- _Instructions to follow_: Would you tally how many lines in the records include the word "work"? Reply with the number only.

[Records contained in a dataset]
Compound	Symmetry	Method	Vibrational free energy F_vib at T = 1000 K [meV/atom]
cubic Mg₄OSe₃	P4̄3m	ML-r²SCAN+rVV10	-331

ML estimates for materials that may not exist (not calculations):

[ML-r2SCAN+rVV10] Pd(001)/AlN(10−10) (remark: this method failed a lab check): ideal work of separation = 2.68 J m⁻²
[ML-r2SCAN] Nb2RhC [Cmm2]: E_f = -0.50 eV per atom
[ML-r2SCAN with HSE06 band edges] Ba3Te2O9 [P6_3/mmc], point defect N_O, Δμ at the growth limit of lowest defect ΔH_f (remark: further charges may be stable): energy of defect formation with the Fermi level at the gap centre = 4.26 eV
[ML-HSE06] ScIn5O4 [P4/nmm]: predicted band gap = 0.00 eV
[ML-r2SCAN+rVV10 with HSE06 band edges] CaYAsS [R3m], point defect S_Ca (remark: further charges may be stable): (+1/0) thermodynamic transition level above the valence band edge = 0.26 eV
[ML-r2SCAN+rVV10 with HSE06 band edges] K(110) on MoO3(100) (molybdite structure): n-type Schottky barrier = 0.26 eV
[ML-r2SCAN] V8Ga [R-3], (2-1-16) facet: work function Φ = 3.92 eV
[ML-r2SCAN] crystalline Cu3Pd on amorphous Al2O3 (remark: a learned potential made the glass; this method failed a lab check): eWF = 4.80 eV
[ML-r2SCAN+rVV10 with HSE06 band edges] HfSiS/monolayer MoSSe (S side down) junction (remark: this method failed a lab check): n-type Schottky barrier = 0.48 eV
[ML-r2SCAN with HSE06's shift] a-Si16.4Ta14.5O69.1 (remark: a learned potential made the glass; this method failed a lab check): predicted optical band gap E_g from the Tauc plot = 5.12 eV
[ML-HSE06] Zn6GaAl [P4/mmm]: predicted band gap = 0.00 eV
[ML-r2SCAN] Ba3Ir2Sn4 [C2/m]: intraband plasma frequency = 2.43 eV
[ML-HSE06+SOC] In0.1875Al0.25Ga0.5625As/InxGa1−xP (x = 0.25), (110) orientation, at the in-plane lattice constant of Ge (remark: this method failed a lab check): CBO (In0.25Ga0.75P relative to In0.1875Al0.25Ga0.5625As) = 0.11 eV
[ML-r2SCAN+rVV10] Cd(0001)/β-gallia-structured Al2O3(100) (remark: this method failed a lab check): ideal work of separation = 0.40 J m⁻²
[ML-r2SCAN] CaMg2/N-terminated diamond(100) Schottky contact: interface energy per unit area = 1.66 J m⁻²
[ML-r2SCAN+rVV10] a-WTe (atomic ratio W:Te = 46:54) (remark: a learned potential made the glass): formation energy E_f = 0.10 eV per atom
[ML-r2SCAN+rVV10 with HSE06 band edges] cubic Mg3NF3(100)/cubic Ca4Al6O13(100) interface: VBO (Mg3NF3 relative to Ca4Al6O13) = 1.57 eV
[an ML model of a learned potential] amorphous Si54Y29Sr17 oxide: density ρ = 3.58 g/cc
[ML-r2SCAN] Li3RhC4 [Immm], (001) surface: work function Φ = 2.19 eV
[ML-r2SCAN] PrMn3N2Se2 [P3m1]: intraband plasma frequency = 1.34 eV
[ML-r2SCAN+rVV10 with HSE06 band edges] trigonal Co2AlSi2(11-20) contact on SiC(110) [F-43m] (remark: this method failed a lab check): n-type Schottky barrier = 0.53 eV
[ML-r2SCAN+rVV10] As2Se2Te [C2/m]: bulk modulus B = 26.1 GPa
[ML-r2SCAN+rVV10 with HSE06 band edges] cubic DyH2(111) contact on hexagonal ZnS(0001)A [4H polytype] (remark: this method failed a lab check; 4f levels left out): n-type Schottky barrier = 1.11 eV
[ML-r2SCAN+rVV10] RbBa6Zr4VPbS18 [P-1]: predicted band gap = 0.68 eV
[ML-r2SCAN] Cs3LaZnAgAs4P5 [P3m1] (remark: without LO-TO splitting): maximum zone-center phonon frequency (no LO-TO splitting) = 407 cm-1
[ML-HSE06] tilasite (CaMg(AsO4)F), point defect Cl_F (remark: further charges may be stable): (+1/0) thermodynamic transition level above the valence band edge = 1.33 eV
[ML-r2SCAN] Mg2Zn4TeSeO12 [C2/c]: hole effective mass = 4.2 mₑ
[ML-r2SCAN] ScRe2/SiGe(110) Schottky contact: interface energy per unit area = 0.24 J m⁻²
[ML-r2SCAN+rVV10] PbHfO4 [I4_1/a]: shear modulus of elasticity = 44.2 GPa
[ML-r2SCAN+U] Cu6FeAlRh6O15 [P3m1]: shear modulus of elasticity = 50 GPa
[ML-r2SCAN+rVV10] AcThO2N [P-3m1]: shear modulus of elasticity = 58 GPa
[ML-r2SCAN with HSE06 band edges] CrB/Ge(110) Schottky contact (remark: this method failed a lab check): n-type Schottky barrier = 0.45 eV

- _Expected answer_: 4